:: EXERCISE GOAL ::
Below are some records. Return exactly the lines from the one containing "N -0.499 6.855 15.021" through the one containing "O 4.007 4.961 36.601", both included, and only those.

(Saved data entries)
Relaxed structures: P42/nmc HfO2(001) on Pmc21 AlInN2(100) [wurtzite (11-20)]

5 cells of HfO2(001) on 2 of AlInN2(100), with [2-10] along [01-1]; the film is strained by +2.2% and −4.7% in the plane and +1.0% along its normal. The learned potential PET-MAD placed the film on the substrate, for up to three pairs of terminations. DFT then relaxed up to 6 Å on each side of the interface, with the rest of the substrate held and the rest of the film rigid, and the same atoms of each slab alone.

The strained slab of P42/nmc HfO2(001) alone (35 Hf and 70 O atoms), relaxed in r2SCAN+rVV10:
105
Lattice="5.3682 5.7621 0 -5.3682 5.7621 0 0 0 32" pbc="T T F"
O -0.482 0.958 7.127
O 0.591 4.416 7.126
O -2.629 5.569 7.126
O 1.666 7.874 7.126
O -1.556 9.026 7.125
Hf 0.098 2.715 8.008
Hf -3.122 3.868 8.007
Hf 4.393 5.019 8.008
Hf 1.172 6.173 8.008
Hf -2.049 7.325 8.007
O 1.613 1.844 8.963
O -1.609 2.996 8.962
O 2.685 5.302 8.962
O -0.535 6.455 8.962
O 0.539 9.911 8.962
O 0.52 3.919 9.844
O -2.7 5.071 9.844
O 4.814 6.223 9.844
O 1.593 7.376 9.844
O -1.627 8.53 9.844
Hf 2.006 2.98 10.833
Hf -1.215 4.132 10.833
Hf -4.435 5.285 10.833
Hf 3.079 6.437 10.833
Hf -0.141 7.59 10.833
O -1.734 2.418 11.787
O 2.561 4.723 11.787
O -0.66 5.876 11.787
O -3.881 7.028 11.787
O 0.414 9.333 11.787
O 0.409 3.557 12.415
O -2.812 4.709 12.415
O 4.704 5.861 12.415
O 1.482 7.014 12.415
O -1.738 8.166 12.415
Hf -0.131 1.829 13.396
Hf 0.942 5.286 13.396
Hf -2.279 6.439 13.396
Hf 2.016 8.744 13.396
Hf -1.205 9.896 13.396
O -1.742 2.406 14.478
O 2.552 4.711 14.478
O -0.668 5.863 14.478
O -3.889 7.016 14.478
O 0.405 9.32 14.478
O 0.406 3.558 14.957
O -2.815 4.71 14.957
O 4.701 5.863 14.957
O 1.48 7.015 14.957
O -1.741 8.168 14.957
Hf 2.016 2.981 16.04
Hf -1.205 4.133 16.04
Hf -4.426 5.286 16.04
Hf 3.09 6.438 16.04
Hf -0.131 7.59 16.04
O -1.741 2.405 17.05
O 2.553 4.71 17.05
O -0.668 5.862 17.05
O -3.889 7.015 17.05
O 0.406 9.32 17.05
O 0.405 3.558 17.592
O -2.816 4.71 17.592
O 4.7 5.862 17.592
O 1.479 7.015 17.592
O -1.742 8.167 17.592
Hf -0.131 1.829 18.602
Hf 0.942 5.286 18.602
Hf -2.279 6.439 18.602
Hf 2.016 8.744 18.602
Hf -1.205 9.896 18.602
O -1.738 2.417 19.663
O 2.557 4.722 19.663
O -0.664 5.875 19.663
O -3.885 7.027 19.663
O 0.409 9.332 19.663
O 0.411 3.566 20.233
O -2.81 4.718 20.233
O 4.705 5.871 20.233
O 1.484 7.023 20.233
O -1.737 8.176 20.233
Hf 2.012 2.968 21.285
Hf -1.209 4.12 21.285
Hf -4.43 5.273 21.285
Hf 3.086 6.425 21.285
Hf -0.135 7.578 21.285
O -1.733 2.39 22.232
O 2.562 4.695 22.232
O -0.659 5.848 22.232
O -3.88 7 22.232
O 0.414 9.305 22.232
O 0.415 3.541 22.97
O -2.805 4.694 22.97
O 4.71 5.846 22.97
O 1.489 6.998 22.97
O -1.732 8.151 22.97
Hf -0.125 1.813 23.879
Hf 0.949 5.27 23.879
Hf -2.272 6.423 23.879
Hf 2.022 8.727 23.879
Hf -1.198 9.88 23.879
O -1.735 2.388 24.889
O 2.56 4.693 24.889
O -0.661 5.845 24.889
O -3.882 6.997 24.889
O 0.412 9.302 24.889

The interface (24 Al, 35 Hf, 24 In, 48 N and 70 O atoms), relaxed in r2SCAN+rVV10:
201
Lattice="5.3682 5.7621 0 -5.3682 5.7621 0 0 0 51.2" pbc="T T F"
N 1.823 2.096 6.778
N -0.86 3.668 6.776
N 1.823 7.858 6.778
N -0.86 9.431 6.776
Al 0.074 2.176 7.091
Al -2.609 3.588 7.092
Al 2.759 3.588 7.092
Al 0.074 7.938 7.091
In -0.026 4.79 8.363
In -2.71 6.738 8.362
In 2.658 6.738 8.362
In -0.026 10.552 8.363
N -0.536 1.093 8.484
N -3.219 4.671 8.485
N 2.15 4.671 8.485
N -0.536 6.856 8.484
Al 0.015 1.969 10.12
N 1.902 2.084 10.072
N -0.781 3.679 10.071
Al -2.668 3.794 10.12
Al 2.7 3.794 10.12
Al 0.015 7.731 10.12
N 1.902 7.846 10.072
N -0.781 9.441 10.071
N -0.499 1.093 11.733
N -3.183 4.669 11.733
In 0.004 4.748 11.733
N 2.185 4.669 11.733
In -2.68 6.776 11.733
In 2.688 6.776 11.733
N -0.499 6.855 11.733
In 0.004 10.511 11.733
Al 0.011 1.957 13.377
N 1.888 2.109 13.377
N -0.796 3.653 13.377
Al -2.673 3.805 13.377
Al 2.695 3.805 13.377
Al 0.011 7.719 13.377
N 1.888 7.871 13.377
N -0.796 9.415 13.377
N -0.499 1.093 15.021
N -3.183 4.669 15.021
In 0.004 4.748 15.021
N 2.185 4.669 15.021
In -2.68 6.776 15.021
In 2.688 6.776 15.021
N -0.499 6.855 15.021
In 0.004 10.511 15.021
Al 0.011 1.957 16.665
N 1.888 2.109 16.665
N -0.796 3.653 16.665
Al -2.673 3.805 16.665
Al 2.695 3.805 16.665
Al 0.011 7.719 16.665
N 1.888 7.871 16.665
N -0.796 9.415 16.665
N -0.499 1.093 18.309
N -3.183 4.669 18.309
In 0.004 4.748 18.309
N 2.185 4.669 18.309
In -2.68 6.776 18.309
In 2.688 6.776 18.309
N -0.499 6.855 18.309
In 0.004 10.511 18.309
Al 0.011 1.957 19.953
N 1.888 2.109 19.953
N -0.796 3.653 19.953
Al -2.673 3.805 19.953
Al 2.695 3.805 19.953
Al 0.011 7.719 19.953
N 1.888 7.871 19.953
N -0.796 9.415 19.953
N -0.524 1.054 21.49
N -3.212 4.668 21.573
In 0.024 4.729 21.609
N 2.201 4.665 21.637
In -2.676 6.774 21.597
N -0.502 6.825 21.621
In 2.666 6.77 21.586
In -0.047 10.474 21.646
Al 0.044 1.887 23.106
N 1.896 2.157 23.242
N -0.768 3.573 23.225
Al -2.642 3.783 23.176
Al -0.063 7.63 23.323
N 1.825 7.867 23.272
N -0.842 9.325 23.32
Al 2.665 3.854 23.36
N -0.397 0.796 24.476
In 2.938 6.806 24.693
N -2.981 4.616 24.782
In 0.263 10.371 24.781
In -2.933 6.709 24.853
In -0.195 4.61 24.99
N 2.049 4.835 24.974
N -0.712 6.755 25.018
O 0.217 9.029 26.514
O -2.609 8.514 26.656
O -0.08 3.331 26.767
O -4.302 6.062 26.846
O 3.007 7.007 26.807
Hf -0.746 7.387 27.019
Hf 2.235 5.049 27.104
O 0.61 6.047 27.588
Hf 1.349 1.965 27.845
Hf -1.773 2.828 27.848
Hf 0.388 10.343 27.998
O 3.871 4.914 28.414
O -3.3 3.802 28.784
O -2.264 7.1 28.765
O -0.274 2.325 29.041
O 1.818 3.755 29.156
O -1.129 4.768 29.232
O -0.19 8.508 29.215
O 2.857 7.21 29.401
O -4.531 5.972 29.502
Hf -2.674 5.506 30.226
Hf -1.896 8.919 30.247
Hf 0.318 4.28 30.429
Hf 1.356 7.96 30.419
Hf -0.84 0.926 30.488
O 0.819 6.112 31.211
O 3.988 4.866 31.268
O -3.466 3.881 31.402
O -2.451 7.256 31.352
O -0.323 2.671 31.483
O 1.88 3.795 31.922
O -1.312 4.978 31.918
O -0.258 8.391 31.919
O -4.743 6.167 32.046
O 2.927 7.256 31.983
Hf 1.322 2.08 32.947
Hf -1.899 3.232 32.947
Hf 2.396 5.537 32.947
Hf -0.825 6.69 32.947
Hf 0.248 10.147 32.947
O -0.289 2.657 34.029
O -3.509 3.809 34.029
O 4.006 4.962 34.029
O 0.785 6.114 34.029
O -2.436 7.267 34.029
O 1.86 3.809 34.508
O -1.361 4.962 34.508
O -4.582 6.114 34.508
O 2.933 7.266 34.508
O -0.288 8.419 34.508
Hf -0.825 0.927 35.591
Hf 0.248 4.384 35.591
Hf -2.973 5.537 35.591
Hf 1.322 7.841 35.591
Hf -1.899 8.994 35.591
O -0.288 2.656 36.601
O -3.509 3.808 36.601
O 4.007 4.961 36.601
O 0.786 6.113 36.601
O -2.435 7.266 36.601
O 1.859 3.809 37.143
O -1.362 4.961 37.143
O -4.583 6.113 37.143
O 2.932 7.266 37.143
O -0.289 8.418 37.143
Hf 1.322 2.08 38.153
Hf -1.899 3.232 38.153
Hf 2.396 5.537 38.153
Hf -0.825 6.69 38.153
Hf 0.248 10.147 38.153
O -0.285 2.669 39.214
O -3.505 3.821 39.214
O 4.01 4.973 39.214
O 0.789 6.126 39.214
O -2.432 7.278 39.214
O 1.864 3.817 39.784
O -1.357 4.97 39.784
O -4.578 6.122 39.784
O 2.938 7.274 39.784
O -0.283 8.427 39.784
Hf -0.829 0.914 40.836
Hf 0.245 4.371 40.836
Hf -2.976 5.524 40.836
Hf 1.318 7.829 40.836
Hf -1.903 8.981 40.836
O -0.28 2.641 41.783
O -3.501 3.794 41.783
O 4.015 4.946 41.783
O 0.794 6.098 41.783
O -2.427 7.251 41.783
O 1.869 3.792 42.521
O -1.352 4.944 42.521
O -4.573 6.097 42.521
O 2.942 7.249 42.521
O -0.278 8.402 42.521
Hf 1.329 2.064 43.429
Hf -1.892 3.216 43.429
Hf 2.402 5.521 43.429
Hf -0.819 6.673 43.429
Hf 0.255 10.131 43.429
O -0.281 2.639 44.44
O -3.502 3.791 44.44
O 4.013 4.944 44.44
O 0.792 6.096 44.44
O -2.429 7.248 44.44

:: RESPONSE AREA ::
N -0.499 6.855 15.021
In 0.004 10.511 15.021
Al 0.011 1.957 16.665
N 1.888 2.109 16.665
N -0.796 3.653 16.665
Al -2.673 3.805 16.665
Al 2.695 3.805 16.665
Al 0.011 7.719 16.665
N 1.888 7.871 16.665
N -0.796 9.415 16.665
N -0.499 1.093 18.309
N -3.183 4.669 18.309
In 0.004 4.748 18.309
N 2.185 4.669 18.309
In -2.68 6.776 18.309
In 2.688 6.776 18.309
N -0.499 6.855 18.309
In 0.004 10.511 18.309
Al 0.011 1.957 19.953
N 1.888 2.109 19.953
N -0.796 3.653 19.953
Al -2.673 3.805 19.953
Al 2.695 3.805 19.953
Al 0.011 7.719 19.953
N 1.888 7.871 19.953
N -0.796 9.415 19.953
N -0.524 1.054 21.49
N -3.212 4.668 21.573
In 0.024 4.729 21.609
N 2.201 4.665 21.637
In -2.676 6.774 21.597
N -0.502 6.825 21.621
In 2.666 6.77 21.586
In -0.047 10.474 21.646
Al 0.044 1.887 23.106
N 1.896 2.157 23.242
N -0.768 3.573 23.225
Al -2.642 3.783 23.176
Al -0.063 7.63 23.323
N 1.825 7.867 23.272
N -0.842 9.325 23.32
Al 2.665 3.854 23.36
N -0.397 0.796 24.476
In 2.938 6.806 24.693
N -2.981 4.616 24.782
In 0.263 10.371 24.781
In -2.933 6.709 24.853
In -0.195 4.61 24.99
N 2.049 4.835 24.974
N -0.712 6.755 25.018
O 0.217 9.029 26.514
O -2.609 8.514 26.656
O -0.08 3.331 26.767
O -4.302 6.062 26.846
O 3.007 7.007 26.807
Hf -0.746 7.387 27.019
Hf 2.235 5.049 27.104
O 0.61 6.047 27.588
Hf 1.349 1.965 27.845
Hf -1.773 2.828 27.848
Hf 0.388 10.343 27.998
O 3.871 4.914 28.414
O -3.3 3.802 28.784
O -2.264 7.1 28.765
O -0.274 2.325 29.041
O 1.818 3.755 29.156
O -1.129 4.768 29.232
O -0.19 8.508 29.215
O 2.857 7.21 29.401
O -4.531 5.972 29.502
Hf -2.674 5.506 30.226
Hf -1.896 8.919 30.247
Hf 0.318 4.28 30.429
Hf 1.356 7.96 30.419
Hf -0.84 0.926 30.488
O 0.819 6.112 31.211
O 3.988 4.866 31.268
O -3.466 3.881 31.402
O -2.451 7.256 31.352
O -0.323 2.671 31.483
O 1.88 3.795 31.922
O -1.312 4.978 31.918
O -0.258 8.391 31.919
O -4.743 6.167 32.046
O 2.927 7.256 31.983
Hf 1.322 2.08 32.947
Hf -1.899 3.232 32.947
Hf 2.396 5.537 32.947
Hf -0.825 6.69 32.947
Hf 0.248 10.147 32.947
O -0.289 2.657 34.029
O -3.509 3.809 34.029
O 4.006 4.962 34.029
O 0.785 6.114 34.029
O -2.436 7.267 34.029
O 1.86 3.809 34.508
O -1.361 4.962 34.508
O -4.582 6.114 34.508
O 2.933 7.266 34.508
O -0.288 8.419 34.508
Hf -0.825 0.927 35.591
Hf 0.248 4.384 35.591
Hf -2.973 5.537 35.591
Hf 1.322 7.841 35.591
Hf -1.899 8.994 35.591
O -0.288 2.656 36.601
O -3.509 3.808 36.601
O 4.007 4.961 36.601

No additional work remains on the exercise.